▶ **Exercise prompt**: Return the data below in full. Keep each character unchanged.

[Dataset excerpt]

Compound & Space group & Method & Formation energy [eV per atom] \\
\hline
Co2 Te2 Y5 & Cmcm, #63 & r2SCAN & -0.78 \\
ordered Sn0.5Ge0.5O2 & Cmmm, #65 & r2SCAN & -1.79 \\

[/Dataset excerpt]

▶ **Response box**:
Compound & Space group & Method & Formation energy [eV per atom] \\
\hline
Co2 Te2 Y5 & Cmcm, #63 & r2SCAN & -0.78 \\
ordered Sn0.5Ge0.5O2 & Cmmm, #65 & r2SCAN & -1.79 \\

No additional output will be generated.